**Work to be completed**
Print, exactly as they stand, the lines from the start of the listing to the line containing "NbCu on amorphous", inclusive.

Data provided START

A fitted model's guesses for known or invented materials

Crystal & Functional & Remark & Work of adhesion W$_{ad}$ for rigid separation [J m-2] \\
\hline
amorphous ZrO$_{2}$/crystalline MoWC$_{2}$ interface & ML-r²SCAN & a learned potential made the glass & 1.54 \\
SbW on amorphous HfO2 with 4.5 O/nm² between them & ML-r²SCAN & a learned potential made the glass & 1.76 \\
amorphous Al$_{2}$O$_{3}$/Ca$_{3}$Ni interface, with 7 O/nm² at the interface & ML-r²SCAN & a learned potential made the glass & 2.39 \\
amorphous Al$_{2}$O$_{3}$/crystalline Mo$_{3}$TiN$_{4}$ interface & ML-r²SCAN & a learned potential made the glass & 1.44 \\
amorphous ZrO$_{2}$/largely disordered Nb$_{3}$Ni interface & ML-r²SCAN & a learned potential made the glass & 3.58 \\
amorphous HfSiO$_{4}$/BaTa interface & ML-r²SCAN & a learned potential made the glass & 2.29 \\
amorphous HfSiO$_{4}$/Hf$_{3}$Mn interface & ML-r²SCAN & a learned potential made the glass & 2.88 \\
amorphous HfO$_{2}$/MgRu interface, with 7 O/nm² at the interface & ML-r²SCAN & a learned potential made the glass & 3.57 \\
NbCu on amorphous SiO2 & ML-r²SCAN & a learned potential made the glass & 0.90 \\
amorphous ZrO$_{2}$/Ni$_{3}$Hf interface & ML-r²SCAN & a learned potential made the glass & 2.85 \\
LuW on amorphous Al2O3 & ML-r²SCAN & a learned potential made the glass & 3.43 \\
amorphous HfO$_{2}$/NiPd interface, with 7 O/nm² at the interface & ML-r²SCAN & a learned potential made the glass & 2.37 \\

Data provided END

**Reply**
A fitted model's guesses for known or invented materials

Crystal & Functional & Remark & Work of adhesion W$_{ad}$ for rigid separation [J m-2] \\
\hline
amorphous ZrO$_{2}$/crystalline MoWC$_{2}$ interface & ML-r²SCAN & a learned potential made the glass & 1.54 \\
SbW on amorphous HfO2 with 4.5 O/nm² between them & ML-r²SCAN & a learned potential made the glass & 1.76 \\
amorphous Al$_{2}$O$_{3}$/Ca$_{3}$Ni interface, with 7 O/nm² at the interface & ML-r²SCAN & a learned potential made the glass & 2.39 \\
amorphous Al$_{2}$O$_{3}$/crystalline Mo$_{3}$TiN$_{4}$ interface & ML-r²SCAN & a learned potential made the glass & 1.44 \\
amorphous ZrO$_{2}$/largely disordered Nb$_{3}$Ni interface & ML-r²SCAN & a learned potential made the glass & 3.58 \\
amorphous HfSiO$_{4}$/BaTa interface & ML-r²SCAN & a learned potential made the glass & 2.29 \\
amorphous HfSiO$_{4}$/Hf$_{3}$Mn interface & ML-r²SCAN & a learned potential made the glass & 2.88 \\
amorphous HfO$_{2}$/MgRu interface, with 7 O/nm² at the interface & ML-r²SCAN & a learned potential made the glass & 3.57 \\
NbCu on amorphous SiO2 & ML-r²SCAN & a learned potential made the glass & 0.90 \\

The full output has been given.